_Problem details_
When the line containing "Te 1.689 13.582 10.576" appears in the data below, begin copying there and stop only after the line containing "S 6.318 2.227 13.673".

=== Records for this task ===

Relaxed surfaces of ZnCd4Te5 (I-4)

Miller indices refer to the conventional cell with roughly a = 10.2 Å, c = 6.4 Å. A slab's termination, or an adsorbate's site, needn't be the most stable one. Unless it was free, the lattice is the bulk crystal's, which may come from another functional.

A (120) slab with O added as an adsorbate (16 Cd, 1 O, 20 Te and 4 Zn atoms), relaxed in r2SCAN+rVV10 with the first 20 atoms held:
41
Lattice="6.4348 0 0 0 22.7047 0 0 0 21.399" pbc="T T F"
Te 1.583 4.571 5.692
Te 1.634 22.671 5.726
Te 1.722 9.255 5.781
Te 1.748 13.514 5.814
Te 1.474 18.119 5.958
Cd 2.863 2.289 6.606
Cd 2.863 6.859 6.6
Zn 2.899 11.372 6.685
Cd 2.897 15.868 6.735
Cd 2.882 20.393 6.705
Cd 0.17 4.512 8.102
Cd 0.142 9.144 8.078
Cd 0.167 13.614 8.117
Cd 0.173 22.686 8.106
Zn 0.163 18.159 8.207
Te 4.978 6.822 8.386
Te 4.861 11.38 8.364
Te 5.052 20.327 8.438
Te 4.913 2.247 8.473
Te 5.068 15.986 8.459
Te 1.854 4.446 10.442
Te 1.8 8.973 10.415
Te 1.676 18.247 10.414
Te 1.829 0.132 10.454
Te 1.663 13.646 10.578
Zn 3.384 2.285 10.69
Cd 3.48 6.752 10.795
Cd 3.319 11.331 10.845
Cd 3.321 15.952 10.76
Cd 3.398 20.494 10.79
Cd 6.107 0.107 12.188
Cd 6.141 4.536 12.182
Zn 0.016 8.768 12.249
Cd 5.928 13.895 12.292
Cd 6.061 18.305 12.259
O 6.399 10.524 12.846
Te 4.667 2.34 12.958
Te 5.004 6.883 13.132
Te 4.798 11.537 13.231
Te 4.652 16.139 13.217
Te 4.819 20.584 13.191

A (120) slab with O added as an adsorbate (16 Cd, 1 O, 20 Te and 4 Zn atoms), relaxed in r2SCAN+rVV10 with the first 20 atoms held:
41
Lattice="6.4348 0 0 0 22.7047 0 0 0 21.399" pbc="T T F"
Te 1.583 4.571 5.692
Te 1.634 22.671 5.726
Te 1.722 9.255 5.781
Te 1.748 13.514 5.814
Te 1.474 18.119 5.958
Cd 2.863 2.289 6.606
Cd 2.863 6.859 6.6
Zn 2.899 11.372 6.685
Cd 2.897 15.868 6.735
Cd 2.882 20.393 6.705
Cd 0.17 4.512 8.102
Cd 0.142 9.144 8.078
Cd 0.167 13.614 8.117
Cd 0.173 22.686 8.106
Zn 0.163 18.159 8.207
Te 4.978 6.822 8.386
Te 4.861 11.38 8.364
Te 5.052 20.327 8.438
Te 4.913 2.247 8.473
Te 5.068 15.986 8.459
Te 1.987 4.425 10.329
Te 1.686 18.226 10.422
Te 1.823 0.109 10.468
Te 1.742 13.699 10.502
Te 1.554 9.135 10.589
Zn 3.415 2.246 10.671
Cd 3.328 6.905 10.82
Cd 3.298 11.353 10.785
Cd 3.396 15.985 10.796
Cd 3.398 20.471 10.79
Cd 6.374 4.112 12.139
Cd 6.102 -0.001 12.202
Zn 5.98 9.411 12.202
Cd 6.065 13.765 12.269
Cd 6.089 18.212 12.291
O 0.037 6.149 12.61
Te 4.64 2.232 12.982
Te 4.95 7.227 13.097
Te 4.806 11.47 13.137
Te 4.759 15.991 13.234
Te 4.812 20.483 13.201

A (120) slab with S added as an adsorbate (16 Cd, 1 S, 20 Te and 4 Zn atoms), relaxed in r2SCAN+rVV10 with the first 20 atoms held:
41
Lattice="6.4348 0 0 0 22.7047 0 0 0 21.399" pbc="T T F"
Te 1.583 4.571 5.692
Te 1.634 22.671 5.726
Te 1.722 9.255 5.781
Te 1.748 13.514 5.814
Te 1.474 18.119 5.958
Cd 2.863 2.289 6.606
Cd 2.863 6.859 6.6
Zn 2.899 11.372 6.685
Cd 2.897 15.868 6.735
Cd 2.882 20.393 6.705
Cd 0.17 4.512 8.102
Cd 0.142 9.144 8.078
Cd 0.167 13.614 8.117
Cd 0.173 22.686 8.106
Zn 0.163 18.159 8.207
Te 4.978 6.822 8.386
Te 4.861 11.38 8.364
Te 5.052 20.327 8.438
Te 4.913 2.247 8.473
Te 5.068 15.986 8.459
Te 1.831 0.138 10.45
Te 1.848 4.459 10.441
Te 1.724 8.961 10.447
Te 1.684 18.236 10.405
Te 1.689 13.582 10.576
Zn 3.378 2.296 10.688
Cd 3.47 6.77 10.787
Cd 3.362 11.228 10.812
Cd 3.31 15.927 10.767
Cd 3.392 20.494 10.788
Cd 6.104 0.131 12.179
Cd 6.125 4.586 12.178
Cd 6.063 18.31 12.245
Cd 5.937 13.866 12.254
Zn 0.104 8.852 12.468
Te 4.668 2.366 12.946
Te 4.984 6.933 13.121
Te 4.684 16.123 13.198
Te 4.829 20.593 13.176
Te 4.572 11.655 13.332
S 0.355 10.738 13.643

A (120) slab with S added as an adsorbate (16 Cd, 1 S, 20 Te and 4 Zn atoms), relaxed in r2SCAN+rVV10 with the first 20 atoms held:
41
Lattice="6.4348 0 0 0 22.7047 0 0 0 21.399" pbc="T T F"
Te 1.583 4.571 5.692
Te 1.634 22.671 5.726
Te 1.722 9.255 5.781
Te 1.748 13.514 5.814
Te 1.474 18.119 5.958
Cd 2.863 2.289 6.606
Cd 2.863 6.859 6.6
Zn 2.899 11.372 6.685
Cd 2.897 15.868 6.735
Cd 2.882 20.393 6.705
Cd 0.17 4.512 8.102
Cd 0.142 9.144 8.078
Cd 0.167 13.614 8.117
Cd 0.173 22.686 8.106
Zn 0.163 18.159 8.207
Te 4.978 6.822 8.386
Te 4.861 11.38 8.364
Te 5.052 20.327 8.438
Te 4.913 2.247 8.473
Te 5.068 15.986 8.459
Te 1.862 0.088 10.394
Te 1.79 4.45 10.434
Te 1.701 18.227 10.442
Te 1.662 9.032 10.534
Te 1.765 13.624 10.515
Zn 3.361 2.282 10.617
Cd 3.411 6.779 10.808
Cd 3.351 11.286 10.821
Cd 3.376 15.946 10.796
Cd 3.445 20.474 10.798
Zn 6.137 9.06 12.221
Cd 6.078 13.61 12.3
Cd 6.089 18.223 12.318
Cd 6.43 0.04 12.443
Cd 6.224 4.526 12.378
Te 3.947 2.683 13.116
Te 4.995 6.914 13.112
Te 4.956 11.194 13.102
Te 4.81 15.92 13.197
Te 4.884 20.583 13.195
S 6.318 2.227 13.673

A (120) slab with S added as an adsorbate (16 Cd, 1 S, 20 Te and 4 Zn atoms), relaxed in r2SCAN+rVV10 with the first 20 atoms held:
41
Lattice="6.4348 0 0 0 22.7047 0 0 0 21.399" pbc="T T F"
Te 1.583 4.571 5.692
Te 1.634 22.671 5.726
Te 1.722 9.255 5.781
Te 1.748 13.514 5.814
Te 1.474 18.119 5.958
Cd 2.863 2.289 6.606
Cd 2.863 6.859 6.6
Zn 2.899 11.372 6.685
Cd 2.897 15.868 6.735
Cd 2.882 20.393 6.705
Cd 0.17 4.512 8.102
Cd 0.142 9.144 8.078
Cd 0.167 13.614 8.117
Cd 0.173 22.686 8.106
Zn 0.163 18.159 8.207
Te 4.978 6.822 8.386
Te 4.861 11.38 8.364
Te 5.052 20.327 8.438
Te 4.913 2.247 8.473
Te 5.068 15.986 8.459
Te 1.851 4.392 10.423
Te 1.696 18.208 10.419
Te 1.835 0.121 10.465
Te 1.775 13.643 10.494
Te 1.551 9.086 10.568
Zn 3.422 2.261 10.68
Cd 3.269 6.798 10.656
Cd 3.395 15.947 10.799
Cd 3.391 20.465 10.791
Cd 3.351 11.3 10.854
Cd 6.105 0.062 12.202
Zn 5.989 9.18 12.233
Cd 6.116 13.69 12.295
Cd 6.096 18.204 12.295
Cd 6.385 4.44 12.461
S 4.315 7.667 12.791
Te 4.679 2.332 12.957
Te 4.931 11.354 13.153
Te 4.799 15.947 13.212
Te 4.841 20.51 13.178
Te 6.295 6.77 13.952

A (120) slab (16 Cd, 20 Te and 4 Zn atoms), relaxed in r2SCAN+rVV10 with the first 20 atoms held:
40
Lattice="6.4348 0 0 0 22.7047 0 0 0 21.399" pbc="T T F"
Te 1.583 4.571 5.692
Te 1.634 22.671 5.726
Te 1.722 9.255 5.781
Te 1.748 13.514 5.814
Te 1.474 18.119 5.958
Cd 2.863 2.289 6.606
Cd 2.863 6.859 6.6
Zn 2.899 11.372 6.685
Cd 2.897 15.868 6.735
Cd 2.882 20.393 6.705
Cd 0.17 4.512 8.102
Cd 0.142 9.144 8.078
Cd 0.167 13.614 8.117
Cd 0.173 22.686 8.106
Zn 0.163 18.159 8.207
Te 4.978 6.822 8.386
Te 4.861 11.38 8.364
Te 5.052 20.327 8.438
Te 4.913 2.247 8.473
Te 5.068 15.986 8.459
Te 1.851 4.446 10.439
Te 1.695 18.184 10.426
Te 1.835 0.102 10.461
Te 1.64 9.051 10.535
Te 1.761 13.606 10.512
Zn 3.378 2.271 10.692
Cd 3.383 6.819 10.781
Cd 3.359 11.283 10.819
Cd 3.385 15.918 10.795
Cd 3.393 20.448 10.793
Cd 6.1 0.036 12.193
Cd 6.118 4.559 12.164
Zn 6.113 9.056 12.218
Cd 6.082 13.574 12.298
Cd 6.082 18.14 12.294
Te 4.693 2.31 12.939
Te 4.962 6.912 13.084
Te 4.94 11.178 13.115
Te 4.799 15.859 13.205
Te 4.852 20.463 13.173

===

_Solution below_
Te 1.689 13.582 10.576
Zn 3.378 2.296 10.688
Cd 3.47 6.77 10.787
Cd 3.362 11.228 10.812
Cd 3.31 15.927 10.767
Cd 3.392 20.494 10.788
Cd 6.104 0.131 12.179
Cd 6.125 4.586 12.178
Cd 6.063 18.31 12.245
Cd 5.937 13.866 12.254
Zn 0.104 8.852 12.468
Te 4.668 2.366 12.946
Te 4.984 6.933 13.121
Te 4.684 16.123 13.198
Te 4.829 20.593 13.176
Te 4.572 11.655 13.332
S 0.355 10.738 13.643

A (120) slab with S added as an adsorbate (16 Cd, 1 S, 20 Te and 4 Zn atoms), relaxed in r2SCAN+rVV10 with the first 20 atoms held:
41
Lattice="6.4348 0 0 0 22.7047 0 0 0 21.399" pbc="T T F"
Te 1.583 4.571 5.692
Te 1.634 22.671 5.726
Te 1.722 9.255 5.781
Te 1.748 13.514 5.814
Te 1.474 18.119 5.958
Cd 2.863 2.289 6.606
Cd 2.863 6.859 6.6
Zn 2.899 11.372 6.685
Cd 2.897 15.868 6.735
Cd 2.882 20.393 6.705
Cd 0.17 4.512 8.102
Cd 0.142 9.144 8.078
Cd 0.167 13.614 8.117
Cd 0.173 22.686 8.106
Zn 0.163 18.159 8.207
Te 4.978 6.822 8.386
Te 4.861 11.38 8.364
Te 5.052 20.327 8.438
Te 4.913 2.247 8.473
Te 5.068 15.986 8.459
Te 1.862 0.088 10.394
Te 1.79 4.45 10.434
Te 1.701 18.227 10.442
Te 1.662 9.032 10.534
Te 1.765 13.624 10.515
Zn 3.361 2.282 10.617
Cd 3.411 6.779 10.808
Cd 3.351 11.286 10.821
Cd 3.376 15.946 10.796
Cd 3.445 20.474 10.798
Zn 6.137 9.06 12.221
Cd 6.078 13.61 12.3
Cd 6.089 18.223 12.318
Cd 6.43 0.04 12.443
Cd 6.224 4.526 12.378
Te 3.947 2.683 13.116
Te 4.995 6.914 13.112
Te 4.956 11.194 13.102
Te 4.81 15.92 13.197
Te 4.884 20.583 13.195
S 6.318 2.227 13.673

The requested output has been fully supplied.